**WHAT TO WORK ON:** Beginning with the line that contains "At the r²SCAN level, RhNiCu2", output each line below exactly through the last one, both included, and nothing else.

**DATA PROVIDED:**
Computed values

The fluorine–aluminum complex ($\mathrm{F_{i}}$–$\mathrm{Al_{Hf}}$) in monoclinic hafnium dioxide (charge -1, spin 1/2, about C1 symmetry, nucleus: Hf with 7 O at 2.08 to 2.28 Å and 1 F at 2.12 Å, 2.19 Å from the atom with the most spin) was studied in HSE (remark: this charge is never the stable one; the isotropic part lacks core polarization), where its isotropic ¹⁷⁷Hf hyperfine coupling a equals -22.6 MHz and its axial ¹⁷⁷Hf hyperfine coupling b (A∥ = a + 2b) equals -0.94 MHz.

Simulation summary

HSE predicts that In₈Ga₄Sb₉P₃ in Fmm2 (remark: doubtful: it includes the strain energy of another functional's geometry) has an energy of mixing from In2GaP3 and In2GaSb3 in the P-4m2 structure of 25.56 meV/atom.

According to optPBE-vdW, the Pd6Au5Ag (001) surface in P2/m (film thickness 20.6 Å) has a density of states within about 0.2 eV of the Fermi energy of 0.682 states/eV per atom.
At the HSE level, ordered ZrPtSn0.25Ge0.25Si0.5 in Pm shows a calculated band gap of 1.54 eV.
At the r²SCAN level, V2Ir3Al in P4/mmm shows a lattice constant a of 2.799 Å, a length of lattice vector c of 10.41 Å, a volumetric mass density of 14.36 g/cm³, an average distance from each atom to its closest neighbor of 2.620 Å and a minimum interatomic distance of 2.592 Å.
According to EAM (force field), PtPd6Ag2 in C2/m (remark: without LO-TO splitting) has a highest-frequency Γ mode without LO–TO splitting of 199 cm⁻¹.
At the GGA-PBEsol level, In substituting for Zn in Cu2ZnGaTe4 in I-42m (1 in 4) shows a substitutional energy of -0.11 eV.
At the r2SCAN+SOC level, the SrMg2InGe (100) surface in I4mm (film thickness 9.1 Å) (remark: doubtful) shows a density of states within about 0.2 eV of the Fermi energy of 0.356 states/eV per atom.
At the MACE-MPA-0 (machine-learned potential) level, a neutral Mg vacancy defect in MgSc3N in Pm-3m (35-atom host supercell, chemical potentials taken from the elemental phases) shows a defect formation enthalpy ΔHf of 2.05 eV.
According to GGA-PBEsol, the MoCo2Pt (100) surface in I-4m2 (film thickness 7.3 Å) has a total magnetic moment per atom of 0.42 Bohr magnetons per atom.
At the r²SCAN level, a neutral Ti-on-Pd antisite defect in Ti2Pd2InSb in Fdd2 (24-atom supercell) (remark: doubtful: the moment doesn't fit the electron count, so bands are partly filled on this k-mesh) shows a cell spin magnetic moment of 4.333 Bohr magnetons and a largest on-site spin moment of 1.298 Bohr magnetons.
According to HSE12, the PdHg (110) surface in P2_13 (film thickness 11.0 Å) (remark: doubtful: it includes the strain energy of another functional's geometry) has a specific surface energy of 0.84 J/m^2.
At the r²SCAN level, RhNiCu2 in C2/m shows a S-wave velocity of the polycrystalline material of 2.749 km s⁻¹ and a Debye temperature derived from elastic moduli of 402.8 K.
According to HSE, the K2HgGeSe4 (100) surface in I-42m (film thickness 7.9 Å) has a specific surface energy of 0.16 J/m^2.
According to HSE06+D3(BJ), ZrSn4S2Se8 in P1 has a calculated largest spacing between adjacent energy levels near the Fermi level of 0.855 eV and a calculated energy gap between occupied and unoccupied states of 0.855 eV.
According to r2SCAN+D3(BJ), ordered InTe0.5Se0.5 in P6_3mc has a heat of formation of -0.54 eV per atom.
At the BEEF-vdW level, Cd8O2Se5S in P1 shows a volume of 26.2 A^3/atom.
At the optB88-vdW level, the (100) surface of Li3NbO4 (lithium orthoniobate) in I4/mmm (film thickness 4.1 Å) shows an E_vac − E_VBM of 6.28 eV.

**WRITTEN ANSWER:**
At the r²SCAN level, RhNiCu2 in C2/m shows a S-wave velocity of the polycrystalline material of 2.749 km s⁻¹ and a Debye temperature derived from elastic moduli of 402.8 K.
According to HSE, the K2HgGeSe4 (100) surface in I-42m (film thickness 7.9 Å) has a specific surface energy of 0.16 J/m^2.
According to HSE06+D3(BJ), ZrSn4S2Se8 in P1 has a calculated largest spacing between adjacent energy levels near the Fermi level of 0.855 eV and a calculated energy gap between occupied and unoccupied states of 0.855 eV.
According to r2SCAN+D3(BJ), ordered InTe0.5Se0.5 in P6_3mc has a heat of formation of -0.54 eV per atom.
At the BEEF-vdW level, Cd8O2Se5S in P1 shows a volume of 26.2 A^3/atom.
At the optB88-vdW level, the (100) surface of Li3NbO4 (lithium orthoniobate) in I4/mmm (film thickness 4.1 Å) shows an E_vac − E_VBM of 6.28 eV.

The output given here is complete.